Activity:
Give the number of lines in these entries that contain the string "blende", with no further comment.

(Stored items)
........

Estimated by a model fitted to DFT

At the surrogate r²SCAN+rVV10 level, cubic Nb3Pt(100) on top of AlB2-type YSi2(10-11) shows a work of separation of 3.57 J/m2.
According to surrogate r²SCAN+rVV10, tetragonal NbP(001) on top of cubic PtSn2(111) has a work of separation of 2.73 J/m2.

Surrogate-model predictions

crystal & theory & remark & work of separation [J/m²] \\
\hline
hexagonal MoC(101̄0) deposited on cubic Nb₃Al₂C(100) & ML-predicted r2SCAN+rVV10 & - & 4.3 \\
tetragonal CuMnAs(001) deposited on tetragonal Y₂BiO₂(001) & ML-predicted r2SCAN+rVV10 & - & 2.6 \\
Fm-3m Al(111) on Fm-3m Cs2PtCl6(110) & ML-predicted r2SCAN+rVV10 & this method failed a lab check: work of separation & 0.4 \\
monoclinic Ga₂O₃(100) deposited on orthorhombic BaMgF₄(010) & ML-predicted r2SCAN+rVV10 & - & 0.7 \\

........

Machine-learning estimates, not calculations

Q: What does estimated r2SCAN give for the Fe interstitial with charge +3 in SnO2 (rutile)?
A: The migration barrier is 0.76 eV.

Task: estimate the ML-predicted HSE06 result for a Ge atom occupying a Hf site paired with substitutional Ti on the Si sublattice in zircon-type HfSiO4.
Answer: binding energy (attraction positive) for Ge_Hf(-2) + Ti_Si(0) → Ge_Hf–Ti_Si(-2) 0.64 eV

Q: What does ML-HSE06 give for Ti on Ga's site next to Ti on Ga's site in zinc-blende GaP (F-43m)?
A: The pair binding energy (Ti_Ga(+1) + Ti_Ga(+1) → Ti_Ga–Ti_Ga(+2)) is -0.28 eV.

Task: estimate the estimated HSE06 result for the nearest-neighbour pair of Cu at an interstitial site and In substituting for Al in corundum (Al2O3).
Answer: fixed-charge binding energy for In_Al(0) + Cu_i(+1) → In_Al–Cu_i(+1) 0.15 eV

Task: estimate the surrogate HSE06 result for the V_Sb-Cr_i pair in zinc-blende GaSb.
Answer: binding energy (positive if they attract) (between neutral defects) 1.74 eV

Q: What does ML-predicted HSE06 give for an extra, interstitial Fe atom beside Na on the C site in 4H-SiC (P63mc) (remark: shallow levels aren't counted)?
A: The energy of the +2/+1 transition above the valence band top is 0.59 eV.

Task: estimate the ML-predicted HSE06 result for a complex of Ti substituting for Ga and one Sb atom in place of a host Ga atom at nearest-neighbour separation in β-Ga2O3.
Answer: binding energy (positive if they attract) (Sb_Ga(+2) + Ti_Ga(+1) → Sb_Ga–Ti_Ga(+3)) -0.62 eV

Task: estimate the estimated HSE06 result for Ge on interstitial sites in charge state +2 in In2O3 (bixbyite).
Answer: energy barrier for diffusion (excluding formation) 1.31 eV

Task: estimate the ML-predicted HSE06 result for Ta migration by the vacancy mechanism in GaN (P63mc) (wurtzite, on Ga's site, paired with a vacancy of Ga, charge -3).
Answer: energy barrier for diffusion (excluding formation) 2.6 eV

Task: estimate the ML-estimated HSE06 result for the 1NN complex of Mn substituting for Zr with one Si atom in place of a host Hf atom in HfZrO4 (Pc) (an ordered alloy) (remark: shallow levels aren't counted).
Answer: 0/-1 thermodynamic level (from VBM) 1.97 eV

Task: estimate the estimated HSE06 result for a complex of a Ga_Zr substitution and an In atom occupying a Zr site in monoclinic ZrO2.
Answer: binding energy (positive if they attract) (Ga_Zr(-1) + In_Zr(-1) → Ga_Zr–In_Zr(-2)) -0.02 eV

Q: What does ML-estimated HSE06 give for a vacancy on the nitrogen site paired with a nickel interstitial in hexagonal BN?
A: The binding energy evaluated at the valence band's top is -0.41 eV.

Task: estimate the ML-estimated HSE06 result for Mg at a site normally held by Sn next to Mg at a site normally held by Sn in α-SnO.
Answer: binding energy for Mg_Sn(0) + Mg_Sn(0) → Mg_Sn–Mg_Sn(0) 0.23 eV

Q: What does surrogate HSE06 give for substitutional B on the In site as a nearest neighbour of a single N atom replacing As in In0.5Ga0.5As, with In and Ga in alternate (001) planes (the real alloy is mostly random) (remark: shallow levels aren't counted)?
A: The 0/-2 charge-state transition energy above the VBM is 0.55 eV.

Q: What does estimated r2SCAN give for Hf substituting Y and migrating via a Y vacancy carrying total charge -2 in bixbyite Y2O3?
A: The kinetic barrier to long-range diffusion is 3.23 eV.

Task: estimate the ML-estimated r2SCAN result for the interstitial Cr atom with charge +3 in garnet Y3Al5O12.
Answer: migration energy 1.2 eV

........

Task answer:
2